# WHAT YOU SHOULD DO
Copy every line from the data below in which the string "counted" can be found.

(Saved entries)
Surrogate-model predictions

| crystal | space group | system | functional | remark | result |
|---|---|---|---|---|---|
| 4H-SiC | - | Bi_Si-F_C associate | ML-DFT-HSE06 | shallow levels aren't counted | charge-state transition level (0/-1) under the CBM 0.29 eV |
| MgO | - | As_Mg-B_Mg associate | surrogate DFT-HSE06 | shallow levels aren't counted | charge-state transition level (+3/+2) referenced to the VBM 1.9 eV |
| α-quartz SiO₂ | - | Kᵢ-Naᵢ associate | surrogate DFT-HSE06 | - | pair binding energy (positive if bound) for neutral defects 3.65 eV |
| rutile SnO2 | P42/mnm | interstitial Li next to interstitial N | ML-DFT-HSE06 | - | pair binding energy (positive if bound) for Liᵢ[+1] + Nᵢ[+3] -> (Liᵢ–Nᵢ)[+4] -0.72 eV |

# RESPONSE
| 4H-SiC | - | Bi_Si-F_C associate | ML-DFT-HSE06 | shallow levels aren't counted | charge-state transition level (0/-1) under the CBM 0.29 eV |
| MgO | - | As_Mg-B_Mg associate | surrogate DFT-HSE06 | shallow levels aren't counted | charge-state transition level (+3/+2) referenced to the VBM 1.9 eV |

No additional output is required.